What you need to do: Beginning with the first entry, set down each one exactly as shown.

Excerpts from a dataset:
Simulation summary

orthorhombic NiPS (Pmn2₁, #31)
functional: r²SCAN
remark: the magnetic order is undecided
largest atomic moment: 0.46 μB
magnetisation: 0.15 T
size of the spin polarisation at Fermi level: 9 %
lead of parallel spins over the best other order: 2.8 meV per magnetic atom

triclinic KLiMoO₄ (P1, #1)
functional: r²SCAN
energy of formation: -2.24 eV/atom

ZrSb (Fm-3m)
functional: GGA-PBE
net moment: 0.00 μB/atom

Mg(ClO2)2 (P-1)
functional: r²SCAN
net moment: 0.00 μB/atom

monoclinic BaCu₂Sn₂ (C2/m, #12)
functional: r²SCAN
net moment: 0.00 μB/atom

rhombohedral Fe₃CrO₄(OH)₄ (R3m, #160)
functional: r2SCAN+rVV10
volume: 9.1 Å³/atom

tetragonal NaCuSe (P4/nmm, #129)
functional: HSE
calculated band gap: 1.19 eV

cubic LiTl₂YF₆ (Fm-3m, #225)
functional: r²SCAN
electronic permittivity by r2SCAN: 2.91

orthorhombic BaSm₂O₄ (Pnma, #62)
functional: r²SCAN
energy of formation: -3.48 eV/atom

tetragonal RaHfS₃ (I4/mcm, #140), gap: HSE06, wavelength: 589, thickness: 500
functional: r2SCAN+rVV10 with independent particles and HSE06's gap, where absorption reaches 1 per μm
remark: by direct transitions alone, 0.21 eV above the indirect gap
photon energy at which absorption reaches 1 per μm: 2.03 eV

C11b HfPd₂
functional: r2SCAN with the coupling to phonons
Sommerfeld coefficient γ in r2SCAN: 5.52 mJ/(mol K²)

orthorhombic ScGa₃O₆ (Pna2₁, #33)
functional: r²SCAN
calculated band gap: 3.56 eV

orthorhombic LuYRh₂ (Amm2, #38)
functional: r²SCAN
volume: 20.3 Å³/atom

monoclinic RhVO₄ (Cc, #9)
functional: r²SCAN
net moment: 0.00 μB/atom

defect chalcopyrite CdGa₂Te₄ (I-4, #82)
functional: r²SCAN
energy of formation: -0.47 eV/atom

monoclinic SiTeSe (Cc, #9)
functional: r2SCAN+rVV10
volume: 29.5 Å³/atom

Answer to the problem:
Simulation summary

orthorhombic NiPS (Pmn2₁, #31)
functional: r²SCAN
remark: the magnetic order is undecided
largest atomic moment: 0.46 μB
magnetisation: 0.15 T
size of the spin polarisation at Fermi level: 9 %
lead of parallel spins over the best other order: 2.8 meV per magnetic atom

triclinic KLiMoO₄ (P1, #1)
functional: r²SCAN
energy of formation: -2.24 eV/atom

ZrSb (Fm-3m)
functional: GGA-PBE
net moment: 0.00 μB/atom

Mg(ClO2)2 (P-1)
functional: r²SCAN
net moment: 0.00 μB/atom

monoclinic BaCu₂Sn₂ (C2/m, #12)
functional: r²SCAN
net moment: 0.00 μB/atom

rhombohedral Fe₃CrO₄(OH)₄ (R3m, #160)
functional: r2SCAN+rVV10
volume: 9.1 Å³/atom

tetragonal NaCuSe (P4/nmm, #129)
functional: HSE
calculated band gap: 1.19 eV

cubic LiTl₂YF₆ (Fm-3m, #225)
functional: r²SCAN
electronic permittivity by r2SCAN: 2.91

orthorhombic BaSm₂O₄ (Pnma, #62)
functional: r²SCAN
energy of formation: -3.48 eV/atom

tetragonal RaHfS₃ (I4/mcm, #140), gap: HSE06, wavelength: 589, thickness: 500
functional: r2SCAN+rVV10 with independent particles and HSE06's gap, where absorption reaches 1 per μm
remark: by direct transitions alone, 0.21 eV above the indirect gap
photon energy at which absorption reaches 1 per μm: 2.03 eV

C11b HfPd₂
functional: r2SCAN with the coupling to phonons
Sommerfeld coefficient γ in r2SCAN: 5.52 mJ/(mol K²)

orthorhombic ScGa₃O₆ (Pna2₁, #33)
functional: r²SCAN
calculated band gap: 3.56 eV

orthorhombic LuYRh₂ (Amm2, #38)
functional: r²SCAN
volume: 20.3 Å³/atom

monoclinic RhVO₄ (Cc, #9)
functional: r²SCAN
net moment: 0.00 μB/atom

defect chalcopyrite CdGa₂Te₄ (I-4, #82)
functional: r²SCAN
energy of formation: -0.47 eV/atom

monoclinic SiTeSe (Cc, #9)
functional: r2SCAN+rVV10
volume: 29.5 Å³/atom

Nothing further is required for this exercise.